* **Directions**
Provide again, from the entries below, every line from the one containing "According to ML-r2SCAN with HSE06 band edges, InSi2" through the one containing "of -0.01 eV.", exactly as written, and no other line.

═════ Available records ═════

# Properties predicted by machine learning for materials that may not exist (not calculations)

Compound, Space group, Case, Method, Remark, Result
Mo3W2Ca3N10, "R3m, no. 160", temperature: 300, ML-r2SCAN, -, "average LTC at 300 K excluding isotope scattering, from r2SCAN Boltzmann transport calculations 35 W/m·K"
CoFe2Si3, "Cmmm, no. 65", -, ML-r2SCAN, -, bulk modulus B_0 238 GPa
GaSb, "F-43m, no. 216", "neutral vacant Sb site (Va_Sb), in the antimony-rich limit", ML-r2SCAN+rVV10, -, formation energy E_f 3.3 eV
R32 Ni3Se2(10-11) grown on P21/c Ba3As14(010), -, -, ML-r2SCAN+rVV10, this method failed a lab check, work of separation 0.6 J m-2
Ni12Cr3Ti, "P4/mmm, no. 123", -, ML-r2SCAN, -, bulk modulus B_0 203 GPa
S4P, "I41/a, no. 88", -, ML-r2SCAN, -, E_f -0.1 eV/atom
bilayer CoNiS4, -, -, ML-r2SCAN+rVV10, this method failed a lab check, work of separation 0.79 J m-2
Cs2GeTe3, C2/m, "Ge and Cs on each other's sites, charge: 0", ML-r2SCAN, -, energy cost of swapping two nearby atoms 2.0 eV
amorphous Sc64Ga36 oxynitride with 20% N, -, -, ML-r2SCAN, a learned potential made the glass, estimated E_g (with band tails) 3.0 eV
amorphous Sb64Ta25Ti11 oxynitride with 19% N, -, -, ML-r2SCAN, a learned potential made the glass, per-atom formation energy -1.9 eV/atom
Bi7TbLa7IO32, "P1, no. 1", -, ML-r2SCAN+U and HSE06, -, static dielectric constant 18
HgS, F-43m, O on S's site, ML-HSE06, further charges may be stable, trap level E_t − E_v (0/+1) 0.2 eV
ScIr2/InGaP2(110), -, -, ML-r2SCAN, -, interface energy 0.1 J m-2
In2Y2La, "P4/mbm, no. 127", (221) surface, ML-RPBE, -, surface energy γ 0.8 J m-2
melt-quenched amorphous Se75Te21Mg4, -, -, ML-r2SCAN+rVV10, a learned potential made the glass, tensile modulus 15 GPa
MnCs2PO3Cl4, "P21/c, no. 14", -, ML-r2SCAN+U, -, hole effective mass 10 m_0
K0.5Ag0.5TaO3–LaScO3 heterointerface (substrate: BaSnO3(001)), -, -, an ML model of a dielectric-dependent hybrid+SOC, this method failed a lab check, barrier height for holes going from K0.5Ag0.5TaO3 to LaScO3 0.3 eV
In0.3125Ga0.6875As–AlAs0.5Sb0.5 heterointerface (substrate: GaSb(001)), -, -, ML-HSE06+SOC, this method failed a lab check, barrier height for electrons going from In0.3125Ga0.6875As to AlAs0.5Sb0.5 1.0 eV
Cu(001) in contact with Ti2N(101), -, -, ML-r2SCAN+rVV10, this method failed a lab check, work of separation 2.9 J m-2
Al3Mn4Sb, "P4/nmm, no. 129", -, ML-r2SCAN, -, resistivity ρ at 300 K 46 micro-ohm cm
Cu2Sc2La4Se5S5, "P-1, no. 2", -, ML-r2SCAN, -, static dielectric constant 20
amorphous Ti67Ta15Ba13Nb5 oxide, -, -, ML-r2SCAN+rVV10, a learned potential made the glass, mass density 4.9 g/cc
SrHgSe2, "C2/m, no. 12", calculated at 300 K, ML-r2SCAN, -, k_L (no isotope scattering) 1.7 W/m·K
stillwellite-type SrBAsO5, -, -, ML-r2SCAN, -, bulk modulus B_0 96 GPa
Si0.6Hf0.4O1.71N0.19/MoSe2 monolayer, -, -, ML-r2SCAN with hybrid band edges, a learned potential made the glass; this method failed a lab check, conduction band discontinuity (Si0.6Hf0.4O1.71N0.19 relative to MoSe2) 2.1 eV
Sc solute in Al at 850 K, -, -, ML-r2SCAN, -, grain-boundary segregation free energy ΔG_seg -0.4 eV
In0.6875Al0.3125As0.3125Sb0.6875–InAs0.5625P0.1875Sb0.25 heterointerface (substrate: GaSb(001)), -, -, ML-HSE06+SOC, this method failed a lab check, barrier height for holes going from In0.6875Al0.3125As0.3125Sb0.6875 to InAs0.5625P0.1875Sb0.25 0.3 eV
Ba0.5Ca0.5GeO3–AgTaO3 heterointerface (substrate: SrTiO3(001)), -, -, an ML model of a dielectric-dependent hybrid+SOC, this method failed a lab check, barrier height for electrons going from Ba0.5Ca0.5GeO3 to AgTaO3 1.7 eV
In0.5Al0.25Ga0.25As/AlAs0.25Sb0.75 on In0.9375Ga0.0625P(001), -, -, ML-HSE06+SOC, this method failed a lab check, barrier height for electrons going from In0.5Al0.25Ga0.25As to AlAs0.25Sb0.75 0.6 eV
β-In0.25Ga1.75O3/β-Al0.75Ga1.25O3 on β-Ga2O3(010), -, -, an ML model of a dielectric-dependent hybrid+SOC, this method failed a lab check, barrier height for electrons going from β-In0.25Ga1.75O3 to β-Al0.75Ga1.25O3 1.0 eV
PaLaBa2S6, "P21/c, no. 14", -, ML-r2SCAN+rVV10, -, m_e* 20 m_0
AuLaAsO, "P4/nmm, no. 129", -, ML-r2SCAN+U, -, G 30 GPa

═════
═════ Available records ═════

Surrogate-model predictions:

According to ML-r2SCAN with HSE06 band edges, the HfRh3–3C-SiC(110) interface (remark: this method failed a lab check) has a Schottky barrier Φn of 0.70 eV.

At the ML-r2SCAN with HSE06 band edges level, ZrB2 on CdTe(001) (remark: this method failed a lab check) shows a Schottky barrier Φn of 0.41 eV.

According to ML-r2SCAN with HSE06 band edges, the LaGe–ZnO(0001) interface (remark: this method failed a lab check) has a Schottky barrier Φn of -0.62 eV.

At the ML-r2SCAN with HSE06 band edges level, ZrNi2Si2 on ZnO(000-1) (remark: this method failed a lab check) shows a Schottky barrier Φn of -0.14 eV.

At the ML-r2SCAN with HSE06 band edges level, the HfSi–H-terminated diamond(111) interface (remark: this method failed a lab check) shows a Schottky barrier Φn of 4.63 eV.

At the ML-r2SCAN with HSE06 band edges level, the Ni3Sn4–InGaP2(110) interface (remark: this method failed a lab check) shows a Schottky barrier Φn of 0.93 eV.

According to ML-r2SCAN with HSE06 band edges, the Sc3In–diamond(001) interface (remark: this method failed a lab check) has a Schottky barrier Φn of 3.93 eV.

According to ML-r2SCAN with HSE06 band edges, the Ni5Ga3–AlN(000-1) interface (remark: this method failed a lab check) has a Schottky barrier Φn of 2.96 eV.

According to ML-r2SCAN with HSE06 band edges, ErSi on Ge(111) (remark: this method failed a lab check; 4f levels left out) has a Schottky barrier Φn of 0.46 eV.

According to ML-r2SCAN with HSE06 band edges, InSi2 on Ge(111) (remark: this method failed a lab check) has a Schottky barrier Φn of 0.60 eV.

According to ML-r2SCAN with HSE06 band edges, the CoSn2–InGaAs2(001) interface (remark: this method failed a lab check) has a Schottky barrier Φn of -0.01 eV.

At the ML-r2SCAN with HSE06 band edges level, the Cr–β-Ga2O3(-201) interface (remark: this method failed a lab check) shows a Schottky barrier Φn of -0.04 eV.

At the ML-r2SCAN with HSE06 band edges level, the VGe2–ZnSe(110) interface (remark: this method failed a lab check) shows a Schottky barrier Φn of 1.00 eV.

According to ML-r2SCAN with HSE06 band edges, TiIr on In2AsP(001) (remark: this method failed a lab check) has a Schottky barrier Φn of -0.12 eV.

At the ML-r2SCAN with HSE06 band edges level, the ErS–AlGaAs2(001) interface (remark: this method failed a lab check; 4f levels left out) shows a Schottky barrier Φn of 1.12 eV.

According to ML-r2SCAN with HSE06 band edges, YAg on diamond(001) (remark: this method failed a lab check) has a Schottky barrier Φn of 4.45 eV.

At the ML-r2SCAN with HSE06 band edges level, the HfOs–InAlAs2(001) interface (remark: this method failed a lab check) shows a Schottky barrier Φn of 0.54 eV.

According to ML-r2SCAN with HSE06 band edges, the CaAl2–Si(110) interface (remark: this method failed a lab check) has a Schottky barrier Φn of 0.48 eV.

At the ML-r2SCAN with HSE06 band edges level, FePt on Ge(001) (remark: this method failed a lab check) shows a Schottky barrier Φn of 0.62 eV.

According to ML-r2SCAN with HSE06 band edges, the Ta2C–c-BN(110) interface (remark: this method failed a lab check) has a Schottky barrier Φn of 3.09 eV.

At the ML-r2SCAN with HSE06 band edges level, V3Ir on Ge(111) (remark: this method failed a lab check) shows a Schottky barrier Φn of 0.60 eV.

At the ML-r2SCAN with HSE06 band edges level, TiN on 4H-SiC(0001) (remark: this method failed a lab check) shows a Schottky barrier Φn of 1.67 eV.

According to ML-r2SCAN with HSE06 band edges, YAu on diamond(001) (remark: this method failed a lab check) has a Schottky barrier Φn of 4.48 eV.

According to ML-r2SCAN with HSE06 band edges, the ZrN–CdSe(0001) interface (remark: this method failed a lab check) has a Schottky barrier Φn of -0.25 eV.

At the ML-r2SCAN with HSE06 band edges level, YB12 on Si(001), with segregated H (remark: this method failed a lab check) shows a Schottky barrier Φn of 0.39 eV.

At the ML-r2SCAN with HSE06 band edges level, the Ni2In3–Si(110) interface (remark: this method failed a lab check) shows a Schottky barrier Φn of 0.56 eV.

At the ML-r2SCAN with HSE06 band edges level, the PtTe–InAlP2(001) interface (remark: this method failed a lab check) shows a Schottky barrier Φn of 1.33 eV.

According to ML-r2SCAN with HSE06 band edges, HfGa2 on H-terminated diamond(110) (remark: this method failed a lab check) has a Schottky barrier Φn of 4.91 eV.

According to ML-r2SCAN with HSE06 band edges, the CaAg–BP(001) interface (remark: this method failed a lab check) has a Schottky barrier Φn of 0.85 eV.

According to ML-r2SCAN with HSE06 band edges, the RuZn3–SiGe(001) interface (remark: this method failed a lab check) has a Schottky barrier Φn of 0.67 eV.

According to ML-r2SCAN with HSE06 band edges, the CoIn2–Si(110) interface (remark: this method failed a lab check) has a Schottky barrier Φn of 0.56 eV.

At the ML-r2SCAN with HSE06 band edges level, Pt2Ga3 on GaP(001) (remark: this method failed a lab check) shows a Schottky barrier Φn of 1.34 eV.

═════
═════ Available records ═════

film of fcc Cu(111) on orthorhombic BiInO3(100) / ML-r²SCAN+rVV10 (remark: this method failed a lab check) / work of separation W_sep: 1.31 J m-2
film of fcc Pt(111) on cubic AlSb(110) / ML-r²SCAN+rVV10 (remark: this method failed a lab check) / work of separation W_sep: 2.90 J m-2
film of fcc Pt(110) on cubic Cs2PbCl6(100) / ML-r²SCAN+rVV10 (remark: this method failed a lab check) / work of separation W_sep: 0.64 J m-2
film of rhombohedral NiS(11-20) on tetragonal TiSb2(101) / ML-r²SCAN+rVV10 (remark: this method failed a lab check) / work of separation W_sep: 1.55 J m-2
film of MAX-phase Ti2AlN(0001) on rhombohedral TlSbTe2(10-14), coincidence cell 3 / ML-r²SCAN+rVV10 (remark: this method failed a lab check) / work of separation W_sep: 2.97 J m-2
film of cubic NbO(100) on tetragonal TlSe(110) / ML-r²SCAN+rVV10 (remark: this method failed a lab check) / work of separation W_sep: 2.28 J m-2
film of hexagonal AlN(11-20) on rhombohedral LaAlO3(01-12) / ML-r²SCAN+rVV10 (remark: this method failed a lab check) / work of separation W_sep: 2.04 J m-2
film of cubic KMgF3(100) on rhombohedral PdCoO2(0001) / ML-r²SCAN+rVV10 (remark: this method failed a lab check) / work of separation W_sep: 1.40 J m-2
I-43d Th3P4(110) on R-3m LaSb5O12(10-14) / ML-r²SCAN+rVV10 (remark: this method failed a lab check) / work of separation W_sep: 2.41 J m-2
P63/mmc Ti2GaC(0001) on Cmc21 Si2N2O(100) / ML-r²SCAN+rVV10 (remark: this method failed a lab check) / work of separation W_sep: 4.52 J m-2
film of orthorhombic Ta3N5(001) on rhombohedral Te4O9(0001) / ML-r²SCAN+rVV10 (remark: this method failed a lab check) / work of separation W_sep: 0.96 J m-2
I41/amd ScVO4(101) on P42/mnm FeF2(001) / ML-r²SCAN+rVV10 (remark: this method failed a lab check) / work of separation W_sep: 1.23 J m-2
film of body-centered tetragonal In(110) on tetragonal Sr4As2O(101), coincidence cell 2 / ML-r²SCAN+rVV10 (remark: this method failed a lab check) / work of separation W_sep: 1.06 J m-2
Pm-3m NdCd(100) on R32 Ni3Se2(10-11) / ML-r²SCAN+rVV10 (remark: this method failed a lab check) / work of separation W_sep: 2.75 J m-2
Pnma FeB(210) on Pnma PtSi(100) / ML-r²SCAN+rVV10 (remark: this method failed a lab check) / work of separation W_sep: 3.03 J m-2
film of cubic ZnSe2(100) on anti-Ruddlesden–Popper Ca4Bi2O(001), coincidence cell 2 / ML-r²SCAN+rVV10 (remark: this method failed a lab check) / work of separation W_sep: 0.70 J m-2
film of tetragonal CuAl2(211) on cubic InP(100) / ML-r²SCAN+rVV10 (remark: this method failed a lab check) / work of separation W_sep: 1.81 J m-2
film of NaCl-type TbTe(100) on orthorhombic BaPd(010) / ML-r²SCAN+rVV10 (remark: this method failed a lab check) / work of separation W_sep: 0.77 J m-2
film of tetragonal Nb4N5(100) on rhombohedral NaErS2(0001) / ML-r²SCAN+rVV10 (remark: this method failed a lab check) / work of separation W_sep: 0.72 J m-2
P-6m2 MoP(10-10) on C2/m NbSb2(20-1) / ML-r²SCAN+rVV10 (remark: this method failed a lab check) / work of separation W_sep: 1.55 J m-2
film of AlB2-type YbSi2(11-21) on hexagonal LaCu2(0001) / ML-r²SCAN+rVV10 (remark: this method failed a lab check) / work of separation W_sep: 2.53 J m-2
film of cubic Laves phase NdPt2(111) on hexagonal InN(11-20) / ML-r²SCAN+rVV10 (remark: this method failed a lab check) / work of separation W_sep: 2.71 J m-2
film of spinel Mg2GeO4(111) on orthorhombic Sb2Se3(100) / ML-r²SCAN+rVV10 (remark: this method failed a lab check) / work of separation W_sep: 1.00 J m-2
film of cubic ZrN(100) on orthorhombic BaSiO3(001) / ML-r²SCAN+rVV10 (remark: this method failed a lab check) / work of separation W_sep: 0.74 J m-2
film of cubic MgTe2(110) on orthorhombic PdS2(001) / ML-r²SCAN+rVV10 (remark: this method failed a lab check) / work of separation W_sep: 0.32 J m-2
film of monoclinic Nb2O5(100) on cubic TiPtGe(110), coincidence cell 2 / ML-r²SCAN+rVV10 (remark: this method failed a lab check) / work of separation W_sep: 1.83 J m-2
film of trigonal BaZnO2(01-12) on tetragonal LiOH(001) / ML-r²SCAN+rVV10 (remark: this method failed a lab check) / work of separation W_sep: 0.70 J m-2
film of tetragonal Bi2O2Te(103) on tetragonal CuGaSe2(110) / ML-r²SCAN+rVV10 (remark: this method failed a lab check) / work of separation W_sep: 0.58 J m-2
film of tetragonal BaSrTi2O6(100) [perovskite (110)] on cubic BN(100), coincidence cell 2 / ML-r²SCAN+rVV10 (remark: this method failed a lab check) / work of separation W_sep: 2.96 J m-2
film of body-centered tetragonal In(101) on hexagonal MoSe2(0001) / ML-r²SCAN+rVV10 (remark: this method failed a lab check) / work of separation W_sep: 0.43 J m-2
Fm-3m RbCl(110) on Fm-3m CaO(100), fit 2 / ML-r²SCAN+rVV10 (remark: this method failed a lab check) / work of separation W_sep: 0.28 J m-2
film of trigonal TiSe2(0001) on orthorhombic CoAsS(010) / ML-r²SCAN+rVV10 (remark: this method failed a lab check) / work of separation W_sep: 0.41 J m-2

═════

* **Solution to this task**
According to ML-r2SCAN with HSE06 band edges, InSi2 on Ge(111) (remark: this method failed a lab check) has a Schottky barrier Φn of 0.60 eV.

According to ML-r2SCAN with HSE06 band edges, the CoSn2–InGaAs2(001) interface (remark: this method failed a lab check) has a Schottky barrier Φn of -0.01 eV.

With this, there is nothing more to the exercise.